* TASK ITEM
Out of the material that follows, write out exactly the lines from the line with "2.08, 2.31, 2.38" to the line with "In-Ga-O with In:Ga", both ends included, and no others.
::::
{"compound": "amorphous In-Ga-Zn oxide (In:Ga:Zn = 2:1:1)", "system": "In atom (bonded to 5 O; to 6 O without the defect; 3.25 Å from the defect) at interstitial H (charge -1; as H on metal; nearest metals In at 1.7 Å, In at 2.1 Å, Zn at 2.5 Å, In at 3.2 Å and In at 3.4 Å)", "method": "r2SCAN", "remark": "such values missed their lab check, which had only other elements; a learned potential made the glass; usually not the lowest form at this charge; includes a lasting rearrangement of the glass", "¹¹⁵In quadrupole coupling C_Q (eQV_zz/h) [MHz]": -110, "asymmetry parameter η of the electric field gradient tensor": 0.87}
{"compound": "amorphous In-Ga-Zn oxide (In:Ga:Zn = 2:1:2)", "system": "In atom (bonded to 4 O; 3.50 Å from the defect) at interstitial H (charge +1; as a hydroxyl; nearest metals Zn at 2.4 Å, Zn at 2.5 Å, In at 2.8 Å, Ga at 3.0 Å and In at 3.1 Å)", "method": "r2SCAN", "remark": "such values missed their lab check, which had only other elements; a learned potential made the glass", "¹¹⁵In quadrupole coupling C_Q (eQV_zz/h) [MHz]": -179, "asymmetry parameter η of the electric field gradient tensor": 0.47}
{"compound": "amorphous In2O3", "system": "In atom (bonded to 6 O; 3.81 Å from the defect) at an O vacancy holding one H (charge -1; as H on metal; the missing O was bonded to 3 In; nearest metals In at 2.1 Å, In at 2.4 Å, In at 2.5 Å, In at 3.2 Å and In at 3.6 Å)", "method": "HSE06 on r2SCAN geometries", "remark": "such values missed their lab check, which had only other elements; a learned potential made the glass; it may ionize in a larger cell; metals trap two of the electrons, and in HSE06 such forms are almost never as stable as charge +1; includes a lasting rearrangement of the glass; the sign means little, as η is near 1", "¹¹⁵In quadrupole coupling C_Q (eQV_zz/h) [MHz]": -68}
{"compound": "amorphous In-Ga oxide (In:Ga = 1:2)", "system": "In atom (bonded to 5 O at 2.10 to 2.20 Å), defect-free, quenched sample 1", "method": "r2SCAN", "remark": "such values missed their lab check, which had only other elements; a learned potential made the glass", "¹¹⁵In quadrupole coupling C_Q (eQV_zz/h) [MHz]": 148, "asymmetry parameter η of the electric field gradient tensor": 0.67}
{"compound": "amorphous In-Ga oxide (In:Ga = 3:1)", "system": "In atom (bonded to 6 O; 3.75 Å from the defect) at an O vacancy holding two H (charge 0; as two H on metals; the missing O was bonded to 2 In and 2 Ga; nearest metals Ga at 2.1 Å, In at 2.1 Å, Ga at 2.2 Å, In at 2.5 Å and Ga at 3.3 Å)", "method": "LAK on r2SCAN geometries", "remark": "such values missed their lab check, which had only other elements; a learned potential made the glass", "¹¹⁵In quadrupole coupling C_Q (eQV_zz/h) [MHz]": -246}
{"compound": "amorphous In-Ga-Zn oxide (In:Ga:Zn = 3:1:2)", "system": "In atom (bonded to 6 O at 2.07 to 2.41 Å), defect-free, quenched sample 4", "method": "LAK on r2SCAN geometries", "remark": "such values missed their lab check, which had only other elements; a learned potential made the glass", "¹¹⁵In quadrupole coupling C_Q (eQV_zz/h) [MHz]": 207}
{"compound": "amorphous InGaZnO4 of low density (5.53 g/cm³)", "system": "In atom (bonded to 6 O; 3.78 Å from the defect) at interstitial H (charge -1; as H on metal; nearest metals Ga at 1.6 Å, In at 2.5 Å, In at 2.5 Å, Zn at 2.6 Å and Ga at 2.6 Å)", "method": "HSE06 on r2SCAN geometries", "remark": "such values missed their lab check, which had only other elements; a learned potential made the glass; usually not the lowest form at this charge", "¹¹⁵In quadrupole coupling C_Q (eQV_zz/h) [MHz]": 218}
{"compound": "amorphous In-Zn-O with In:Zn = 1:3", "system": "In atom (with a share of the trapped electrons; neighbours O at 2.07, 2.12, 2.15 and 2.21 Å; nearest metal Zn at 2.84 Å; 2.03 Å from the defect) at an O vacancy (charge 0; the missing O was bonded to 2 In and 2 Zn; nearest metals Zn at 1.6 Å, In at 2.0 Å, Zn at 2.2 Å, In at 2.6 Å and Zn at 2.7 Å)", "method": "LAK on r2SCAN geometries", "remark": "such values missed their lab check, which had only other elements; a learned potential made the glass; it may ionize in a larger cell; the sign means little, as η is near 1", "¹¹⁵In quadrupole coupling C_Q (eQV_zz/h) [MHz]": 147, "asymmetry parameter η of the electric field gradient tensor": 0.94}
{"compound": "amorphous oxide with a metal composition of In:Ga:Zn = 1:1:2", "system": "In atom (with a share of the trapped electrons; neighbours O at 2.08, 2.31, 2.38 and 2.38 Å; nearest metal Zn at 2.53 Å; 2.63 Å from the defect) at an O vacancy (charge 0; the missing O was bonded to 2 In and 2 Zn; nearest metals Zn at 1.7 Å, In at 2.2 Å, In at 2.6 Å, Zn at 3.0 Å and Ga at 3.1 Å)", "method": "r2SCAN", "remark": "such values missed their lab check, which had only other elements; a learned potential made the glass", "¹¹⁵In quadrupole coupling C_Q (eQV_zz/h) [MHz]": -429, "asymmetry parameter η of the electric field gradient tensor": 0.26}
{"compound": "amorphous oxide with a metal composition of In:Ga:Zn = 3:1:1", "system": "In atom (bonded to 5 O; 3.98 Å from the defect) at an O vacancy holding two H (charge +2; as one H on metal and a hydroxyl; the missing O was bonded to 3 In; nearest metals In at 1.8 Å, In at 2.5 Å, In at 2.7 Å, Zn at 3.3 Å and In at 3.5 Å)", "method": "HSE06 on r2SCAN geometries", "remark": "such values missed their lab check, which had only other elements; a learned potential made the glass", "¹¹⁵In quadrupole coupling C_Q (eQV_zz/h) [MHz]": -238}
{"compound": "amorphous In-Ga-O with In:Ga = 1:1", "system": "In atom (bonded to 6 O; 3.16 Å from the defect) at interstitial H (charge +1; as a hydroxyl; nearest metals Ga at 2.4 Å, In at 2.6 Å, Ga at 2.9 Å, In at 3.0 Å and In at 3.2 Å)", "method": "r2SCAN", "remark": "such values missed their lab check, which had only other elements; a learned potential made the glass; the sign means little, as η is near 1", "¹¹⁵In quadrupole coupling C_Q (eQV_zz/h) [MHz]": 197, "asymmetry parameter η of the electric field gradient tensor": 0.90}
{"compound": "amorphous oxide with a metal composition of In:Ga:Zn = 10:1:1", "system": "In atom (bonded to 5 O; 3.62 Å from the defect) at an O vacancy holding one H (charge -1; as H on metal; the missing O was bonded to 3 In; nearest metals Ga at 1.6 Å, In at 2.1 Å, In at 2.1 Å, In at 2.2 Å and In at 3.9 Å)", "method": "LAK on r2SCAN geometries", "remark": "such values missed their lab check, which had only other elements; a learned potential made the glass; it may ionize in a larger cell; metals trap two of the electrons, and in HSE06 such forms are almost never as stable as charge +1", "¹¹⁵In quadrupole coupling C_Q (eQV_zz/h) [MHz]": 197}
{"compound": "amorphous oxide with a metal composition of In:Ga:Zn = 4:1:1", "system": "In atom (with a share of the trapped electrons; neighbours O at 2.09, 2.18, 2.19 and 2.43 Å; nearest metal Zn at 2.64 Å; 1.78 Å from the defect) at an O vacancy holding one H (charge -1; as H on metal; the missing O was bonded to 2 In, 1 Ga and 1 Zn; nearest metals Zn at 1.8 Å, In at 1.8 Å, Zn at 2.5 Å, In at 2.7 Å and In at 3.5 Å)", "method": "HSE06 on r2SCAN geometries", "remark": "such values missed their lab check, which had only other elements; a learned potential made the glass; it may ionize in a larger cell; metals trap two of the electrons, and in HSE06 such forms are almost never as stable as charge +1", "¹¹⁵In quadrupole coupling C_Q (eQV_zz/h) [MHz]": -274, "asymmetry parameter η of the electric field gradient tensor": 0.72}
{"compound": "amorphous In-Ga-Zn oxide (In:Ga:Zn = 4:2:3)", "system": "In atom (bonded to 6 O; 2.95 Å from the defect) at interstitial H (charge -1; as a hydroxyl; nearest metals Zn at 2.4 Å, In at 2.6 Å, In at 2.6 Å, In at 3.0 Å and In at 3.0 Å)", "method": "r2SCAN", "remark": "such values missed their lab check, which had only other elements; a learned potential made the glass; it may ionize in a larger cell; metals trap two of the electrons, and in HSE06 such forms are almost never as stable as charge +1; includes a lasting rearrangement of the glass; the sign means little, as η is near 1", "¹¹⁵In quadrupole coupling C_Q (eQV_zz/h) [MHz]": 64, "asymmetry parameter η of the electric field gradient tensor": 0.98}
{"compound": "amorphous oxide with a metal composition of In:Ga:Zn = 1:1:4", "system": "In atom (bonded to 5 O; 3.80 Å from the defect) at interstitial H (charge +1; as a hydroxyl; nearest metals Zn at 2.3 Å, Zn at 2.5 Å, Zn at 2.5 Å, In at 2.6 Å and Ga at 2.7 Å)", "method": "LAK on r2SCAN geometries", "remark": "such values missed their lab check, which had only other elements; a learned potential made the glass", "¹¹⁵In quadrupole coupling C_Q (eQV_zz/h) [MHz]": -266}
{"compound": "amorphous In-Ga-Zn oxide (In:Ga:Zn = 5:1:6)", "system": "In atom (bonded to 5 O; 2.16 Å from the defect) at an O vacancy holding one H (charge -1; as H on metal; the missing O was bonded to 3 In; nearest metals In at 1.9 Å, In at 2.2 Å, In at 2.4 Å, In at 2.5 Å and Ga at 3.6 Å)", "method": "LAK on r2SCAN geometries", "remark": "such values missed their lab check, which had only other elements; a learned potential made the glass; it may ionize in a larger cell; metals trap two of the electrons, and in HSE06 such forms are almost never as stable as charge +1; includes a lasting rearrangement of the glass", "¹¹⁵In quadrupole coupling C_Q (eQV_zz/h) [MHz]": -202}
{"compound": "amorphous oxide with a metal composition of In:Ga:Zn = 5:1:3", "system": "In atom (bonded to 6 O; 3.01 Å from the defect) at an O vacancy holding one H (charge +1; as H on metal; the missing O was bonded to 3 In and 1 Zn; nearest metals Zn at 1.6 Å, In at 2.1 Å, In at 2.6 Å, Zn at 3.0 Å and In at 3.0 Å)", "method": "LAK on r2SCAN geometries", "remark": "such values missed their lab check, which had only other elements; a learned potential made the glass", "¹¹⁵In quadrupole coupling C_Q (eQV_zz/h) [MHz]": 187}
{"compound": "amorphous In-Ga-Zn oxide (In:Ga:Zn = 2:2:1)", "system": "In atom (bonded to 5 O at 2.09 to 2.24 Å), defect-free, quenched sample 8", "method": "HSE06 on r2SCAN geometries", "remark": "such values missed their lab check, which had only other elements; a learned potential made the glass", "¹¹⁵In quadrupole coupling C_Q (eQV_zz/h) [MHz]": 203}
{"compound": "amorphous oxide with a metal composition of In:Ga:Zn = 1:2:1", "system": "In atom (bonded to 6 O; 3.59 Å from the defect) at interstitial H (charge -1; as a hydroxyl; nearest metals Ga at 2.5 Å, Ga at 2.6 Å, Ga at 2.6 Å, In at 2.7 Å and Ga at 3.4 Å)", "method": "LAK on r2SCAN geometries", "remark": "such values missed their lab check, which had only other elements; a learned potential made the glass; metals trap two of the electrons, and in HSE06 such forms are almost never as stable as charge +1; includes a lasting rearrangement of the glass", "¹¹⁵In quadrupole coupling C_Q (eQV_zz/h) [MHz]": 178}
{"compound": "amorphous In-Ga oxide (In:Ga = 2:1)", "system": "In atom (bonded to 6 O; to 5 O without the defect; 3.72 Å from the defect) at an O vacancy holding one H (charge +1; as H on metal; the missing O was bonded to 1 In and 2 Ga; nearest metals Ga at 2.1 Å, Ga at 2.5 Å, In at 3.1 Å, Ga at 3.2 Å and Ga at 3.6 Å)", "method": "LAK on r2SCAN geometries", "remark": "such values missed their lab check, which had only other elements; a learned potential made the glass", "¹¹⁵In quadrupole coupling C_Q (eQV_zz/h) [MHz]": -190}
{"compound": "amorphous In-Zn-O with In:Zn = 1:5", "system": "In atom (bonded to 5 O; to 6 O without the defect; 2.51 Å from the defect) (the higher in coupling of 2 such) at an O vacancy (charge +2; the missing O was bonded to 3 In and 2 Zn; nearest metals In at 2.5 Å, In at 2.5 Å, Zn at 2.5 Å, In at 2.6 Å and Zn at 2.7 Å)", "method": "r2SCAN", "remark": "such values missed their lab check, which had only other elements; a learned potential made the glass", "¹¹⁵In quadrupole coupling C_Q (eQV_zz/h) [MHz]": 181, "asymmetry parameter η of the electric field gradient tensor": 0.17}
{"compound": "amorphous oxide with a metal composition of In:Ga:Zn = 2:3:1", "system": "In atom (bonded to 6 O; 3.79 Å from the defect) at an O vacancy holding one H (charge +1; as H on metal; the missing O was bonded to 1 In and 2 Ga; nearest metals Ga at 1.8 Å, In at 2.2 Å, Ga at 2.9 Å, Ga at 3.4 Å and Ga at 3.6 Å)", "method": "r2SCAN", "remark": "such values missed their lab check, which had only other elements; a learned potential made the glass; includes a lasting rearrangement of the glass", "¹¹⁵In quadrupole coupling C_Q (eQV_zz/h) [MHz]": -222, "asymmetry parameter η of the electric field gradient tensor": 0.33}
{"compound": "amorphous In-Zn-O with In:Zn = 1:1", "system": "In atom (bonded to 5 O; 3.96 Å from the defect) at interstitial H (charge +1; as a hydroxyl; nearest metals In at 2.3 Å, Zn at 2.5 Å, In at 2.6 Å, In at 2.6 Å and In at 2.9 Å)", "method": "HSE06 on r2SCAN geometries", "remark": "such values missed their lab check, which had only other elements; a learned potential made the glass", "¹¹⁵In quadrupole coupling C_Q (eQV_zz/h) [MHz]": 185}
::::
* SOLUTION FOR THIS PROBLEM
{"compound": "amorphous oxide with a metal composition of In:Ga:Zn = 1:1:2", "system": "In atom (with a share of the trapped electrons; neighbours O at 2.08, 2.31, 2.38 and 2.38 Å; nearest metal Zn at 2.53 Å; 2.63 Å from the defect) at an O vacancy (charge 0; the missing O was bonded to 2 In and 2 Zn; nearest metals Zn at 1.7 Å, In at 2.2 Å, In at 2.6 Å, Zn at 3.0 Å and Ga at 3.1 Å)", "method": "r2SCAN", "remark": "such values missed their lab check, which had only other elements; a learned potential made the glass", "¹¹⁵In quadrupole coupling C_Q (eQV_zz/h) [MHz]": -429, "asymmetry parameter η of the electric field gradient tensor": 0.26}
{"compound": "amorphous oxide with a metal composition of In:Ga:Zn = 3:1:1", "system": "In atom (bonded to 5 O; 3.98 Å from the defect) at an O vacancy holding two H (charge +2; as one H on metal and a hydroxyl; the missing O was bonded to 3 In; nearest metals In at 1.8 Å, In at 2.5 Å, In at 2.7 Å, Zn at 3.3 Å and In at 3.5 Å)", "method": "HSE06 on r2SCAN geometries", "remark": "such values missed their lab check, which had only other elements; a learned potential made the glass", "¹¹⁵In quadrupole coupling C_Q (eQV_zz/h) [MHz]": -238}
{"compound": "amorphous In-Ga-O with In:Ga = 1:1", "system": "In atom (bonded to 6 O; 3.16 Å from the defect) at interstitial H (charge +1; as a hydroxyl; nearest metals Ga at 2.4 Å, In at 2.6 Å, Ga at 2.9 Å, In at 3.0 Å and In at 3.2 Å)", "method": "r2SCAN", "remark": "such values missed their lab check, which had only other elements; a learned potential made the glass; the sign means little, as η is near 1", "¹¹⁵In quadrupole coupling C_Q (eQV_zz/h) [MHz]": 197, "asymmetry parameter η of the electric field gradient tensor": 0.90}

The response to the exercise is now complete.